Copy exactly, and only, the lines from the line containing "formula, symmetry, system, method, calculated" through the last line of the records below, both included.

* **EXERCISE MATERIAL**
──────────────────────────────

interstitial Cl in amorphous In-Ga-Zn oxide (In:Ga:Zn = 1:2:1) (charge -1, as a chloride ion, with Cl bonded to In at 2.57 Å, In at 2.82 Å) was studied in r²SCAN (remark: a learned potential made the glass), where its highest harmonic vibrational frequency of the defect atoms (host fixed) equals 244 cm^-1 and its QTAIM charge of that Cl atom equals -0.68 e. gaseous VMe2⁻ (quintet, anion of: dimethylvanadium) was studied in ωB97X-D3(BJ), where its energy of zero-point vibrations equals 1.794 eV. Ba on Hf's site next to interstitial H in monoclinic HfO2 (space group P21/c) (charge -1, C1 symmetry, local vibrational mode: the highest of 2, mainly a stretch of O-H) was studied in r²SCAN, where its fraction of the mode's kinetic energy localized on the defect's H atom equals 0.94 and its fractional contribution to the kinetic energy of the mode from one oxygen atom located 0.97 Å from the defect hydrogen equals 0.06. Within r2SCAN+rVV10, the reaction P-O + H2O → P-OH + H-O of one molecule with one P-O bond in B- and P-doped silica glass with B:P:Si = 3:2:14 (simulated as Si₂₈B₆P₄O₇₅) (after reaction at one typical site with bond length 1.56 Å, attacked P bound to 4 O, leaving O bound to 1 P and 1 Si with a bond angle of 151°) (remark: the glass is a bond-switching model) is found to have a separation between the P under attack and the departing O of 3.55 Å, an internuclear distance r between the attacked phosphorus and the oxygen of the attacking molecule of 1.57 Å, an O(molecule)–H(transferred) distance of 3.97 Å and a distance d(O–H) between the leaving and transferred atoms of 0.99 Å. HMe-amd adsorbed on Si-terminated IrSi(011) (axes b < a < c) (HMe-amd: N,N'-dimethylacetamidine) was studied in detailed balance with unit sticking on RPBE//rev-vdW-DF2 (remark: the same calculation in rev-vdW-DF2 missed its lab check on binding energies), where its log10 k_des (s⁻¹) at 200 °C equals 6.6, its log10 k_des (s⁻¹) at 300 °C equals 8.6 and its log10 k_des (s⁻¹) at 400 °C equals 9.9. the gas-phase ligand exchange CuCl + AlH(CH3)2 → CuH + Al(CH3)2Cl was studied in transition-state theory with Eckart tunneling on CCSD(T)//ωB97X-D3(BJ) (remark: not checked against measurements; in ωB97M-V at 300 °C it's limited by collisions, so only an upper bound; overstated, as the saddle lies below the reactants; the pair may be trapped as a complex; its basis overbinds saddles with such heavy atoms, so the barrier is probably too low), where its log10 k at 100 °C (high-pressure limit, k in cm³ molecule⁻¹ s⁻¹) equals -9.4, its log10 k at 200 °C (high-pressure limit, k in cm³ molecule⁻¹ s⁻¹) equals -9.4, its log10 k at 300 °C (high-pressure limit, k in cm³ molecule⁻¹ s⁻¹) equals -9.3 and its log10 k at 400 °C (high-pressure limit, k in cm³ molecule⁻¹ s⁻¹) equals -9.3. the aqueous cleavage of the Si-H bond of Si(OSiH3)3-H (a cluster model of silicon's native oxide) by water (helped by ethylenediamine) (3 further explicit waters, etchant at 1 mol/L, associative path) was studied in r2SCAN-D4/SMD//B3LYP-D4 (remark: this method missed its lab check), where its largest free energy barrier at 25 °C measured from the reactants or any preceding minimum equals 45.4 kJ mol⁻¹ and its log10 of the reaction rate per bond in 1/s from the Eyring equation at 25 °C with 1 M etchant equals 4.8. A freestanding 0.46 nm thick membrane with (111) surface orientation, made of Al (space group No. 225) (2-layer slab) was studied in RPBE on rescaled r2SCAN geometries (remark: this method missed its lab check on elements' work functions), where its work function Φ equals 4.11 eV. Within ωB97M-V without VV10//ωB97X-D3(BJ), gaseous CuF2 (name: copper difluoride) (remark: not checked against measurements) is found to have a mean static electronic polarisability of 3.23 Å3. (Ga, Ta) co-doped SrHfO₃ perovskite (1 Ga and 1 Ta on Hf sites per 8 f.u.) (zero-stress geometry in P1̄, lowest-energy atomic arrangement found, axes chosen so that a_pc ≤ b_pc ≤ c_pc) was studied in PBEsol on r2SCAN+rVV10 geometries (remark: this method missed its lab check), where its ion-clamped dielectric constant in the a direction equals 4.50, its ε_∞ along b equals 4.51 and its high-frequency relative permittivity parallel to the c axis equals 4.49. regular Si-O bonding site near the all-amorphous interface of La₂O₃ on SiO₂ (2.7 Å into the amorphous SiO2 from interface 1, total charge 0, reaction: Si-O + H2 → Si-H + H-O) was studied in HSE06 + transition-state theory with a kT/h prefactor (remark: one path at one site in one model; may include a change elsewhere in the stack; not checked against measurements), where its log10 k_f (k_f in s⁻¹, ZPE-corrected) at 125 °C equals -10.2, its log10 k_f (k_f in s⁻¹, ZPE-corrected) at 400 °C equals -0.5, its log10 of the backward rate constant in s⁻¹, including ZPE correction, at 125 °C equals -8.9 and its log10 of the backward rate constant in s⁻¹, including ZPE correction, at 400 °C equals 0.3. Co replacing Si in zincblende GeSi was studied in r²SCAN, where its number of unpaired electrons (q = +1) equals 0.0, its number of unpaired electrons (q = 0) equals 1, its number of unpaired electrons (q = -1) equals 2, its m_loc(Co), q = 0, PAW-sphere projection equals 1.22 Bohr magnetons and its m_loc(Co), q = -1, PAW-sphere projection equals 1.60 Bohr magnetons. the reactant complex of the gas-phase reaction Si(CH3)3(NHSi(CH3)3) + Si(OH)3(Si(OH)3) → Si(CH3)3(Si(OH)3) + Si(CH3)3(NHSi(OH)3) (singlet; second reactant: a molecular model of an oxygen vacancy, which is an Si-Si bond; surface modeled: silica) was studied in ωB97X-D3(BJ), where its relative entropy at 298 K and 1 bar (vs. separated reactants) equals -190.0 J/(mol K) and its q_Hirshfeld (first reactant fragment) equals 0.04 e. Within PBE0-D3(BJ)//ωB97X-D3(BJ), dissociative electron attachment to gas-phase Si(O)HBr yielding Br⁻ and Si(O)H (remark: not checked against measurements) is found to have a thermochemical threshold at 0 K of 0.46 eV. Al in place of one Zr atom 4.6 Å below the Si-terminated ZrSi2(021) surface (axes c < a < b) was studied in RPBE on rescaled rev-vdW-DF2 geometries (remark: the same calculation in rev-vdW-DF2 missed its lab check on pure metals; metastable, as a structure with a displaced host atom lies lower), where its substitutional formation energy E_form (Al supplied by solid aluminum, Zr removed to solid zirconium) equals 3.72 eV. the dissociative attachment of a free electron to IrOBr₂ (gas phase, products IrBr₂⁻ and O) was studied in CCSD(T)//ωB97X-D3(BJ) (remark: not checked against measurements; some of this molecule's thresholds have a large triples correction; includes a large, rough spin-orbit shift), where its thermochemical threshold at 0 K equals 1.19 eV. Within ωB97M-V//r2SCAN+rVV10, bis(acetylacetonato)dicarbonylruthenium adsorbed on β-Si₃N₄(0001) with surface group densities of 6.0 nm⁻² (OH) and 6.0 nm⁻² (NH) (A = 1.50 nm² per cell) (remark: not checked against measurements; the slab has a lower form) is found to have a molecular adsorption energy (negative if bound) of -0.97 eV. A C atom (in C9H24HfN3; bonded to 2 H, N and C; one of 3 alike) of the adsorbed product of the step O-H* + Hf(NEtMe)4 → O-Hf(NEtMe)3* + HNEtMe on surface-hydroxylated (0001) α-Al₂O₃ (areal density of bridging OH = 15.3 nm⁻²) (surface coverage 0.73 nm⁻²) was studied in PBEsol ΔSCF on r2SCAN+rVV10 geometries (remark: not checked against measurements; the product may have lower forms), where its C 1s chemical shift referenced to the carbon atom bonded to 2 H, N and C in the free tetrakis(ethylmethylamido)hafnium molecule equals -1.54 eV. Within HSE06, Ge₅Ir₃La₂ (space group No. 72) (geometry optimized at the r²SCAN level, axis convention c < a < b) is found to have an areal ballistic conductance for transport normal to the (111) plane of 0.229 ×10¹⁵ S/m². An ordered monolayer of the phosphonic acid C11H23O3P (R-PO(OH)2 → RPO3H* + ½ H2, R = undec-10-enyl) on bare Co(0001) substrate (packing density 4.76 molecules/nm², 1 per supercell) was studied in optB88-vdW on rev-vdW-DF2 geometries (remark: not checked against measurements), where its grafting energy per molecule from the vapour onto the ungrafted surface (favourable when negative) equals -2.97 eV. gaseous RuCl2Br2 (name: dibromodichlororuthenium) was studied in ωB97X-D3(BJ), where its net atomic charge of ruthenium in the Hirshfeld scheme equals 0.45 e, its Hirshfeld charge on each Cl atom equals -0.13 e and its Hirshfeld charge on each Br atom equals -0.09 e. Si–O bond cleavage in SiF₃-OGe(OH)₃ (a cluster model of SiGe oxide) by HF and H₃O⁺ in aqueous solution (3 additional explicit water molecules, 1 M preassociated etchant, associative pathway) was studied in r2SCAN-D4/SMD//B3LYP-D4 (remark: this method missed its lab check; in ωB97M-V/SMD it lies below a neighboring minimum, so is no barrier from that side), where its ΔG(TS3, H transfer) vs. separated reactants at 25 °C equals 15.9 kJ mol⁻¹. Within PBE0-D3(BJ)//ωB97X-D3(BJ), the gas-phase dissociative electron attachment e⁻ + SiH2(iPr) → SiH2⁻ + iPr (remark: not checked against measurements) is found to have a thermochemical threshold at 0 K of 1.30 eV. The reaction Si2H6(g) → SiH3* + SiH3* (dissociative adsorption) at the two atoms of one dimer (bare Si and bare Si) on otherwise chlorine-covered silicon (001)-(2×1) surface (A = 2.36 nm² per surface cell) was studied in r2SCAN+rVV10, where its ZPE(TS) − ZPE(adsorbed state) equals 0.03 eV, its ZPE contribution to the saddle-point energy relative to the separated reactants equals 0.04 eV, its ZPE(adsorbed state before reaction) − ZPE(separated reactants) equals 0.02 eV and its ΔE_ZPE of the product state, referenced to the separated reactants equals 0.08 eV.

Simulation summary

formula, symmetry, system, method, calculated smallest direct gap [eV]
C18H16N4O2, P-1, at 2 GPa, GLLB-SC, 2.362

WC run on Ni1 Ru1 [R-3m], +2% biaxial strain in the (0001) plane finished: theoretical band gap = 0.00 eV
PBE+D3(BJ) run on nevskite (bismuth monoselenide), +1% biaxial strain in the (0001) plane, other dimensions held finished: theoretical band gap = 0.00 eV
r2SCAN meta-GGA run on Co1 Fe2 Pt1 [Cmcm] finished: theoretical band gap = 0.00 eV
PBE+D3(BJ) run on AlB7N8 [P-6m2], at 1.5 GPa finished: theoretical band gap = 2.13 eV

Crystal & Symmetry & Method & Remark & Energy of mixing from ScInAl2N4 and ScInGa2N4 in the Cm structure [meV/atom] \\
\hline
ScInAlGaN4 & Cm & r2SCAN & doubtful: the cell and its end members may not have kept one structure & 1.032 \\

──────────────────────────────

* **SOLUTION TO THIS PROBLEM**
formula, symmetry, system, method, calculated smallest direct gap [eV]
C18H16N4O2, P-1, at 2 GPa, GLLB-SC, 2.362

WC run on Ni1 Ru1 [R-3m], +2% biaxial strain in the (0001) plane finished: theoretical band gap = 0.00 eV
PBE+D3(BJ) run on nevskite (bismuth monoselenide), +1% biaxial strain in the (0001) plane, other dimensions held finished: theoretical band gap = 0.00 eV
r2SCAN meta-GGA run on Co1 Fe2 Pt1 [Cmcm] finished: theoretical band gap = 0.00 eV
PBE+D3(BJ) run on AlB7N8 [P-6m2], at 1.5 GPa finished: theoretical band gap = 2.13 eV

Crystal & Symmetry & Method & Remark & Energy of mixing from ScInAl2N4 and ScInGa2N4 in the Cm structure [meV/atom] \\
\hline
ScInAlGaN4 & Cm & r2SCAN & doubtful: the cell and its end members may not have kept one structure & 1.032 \\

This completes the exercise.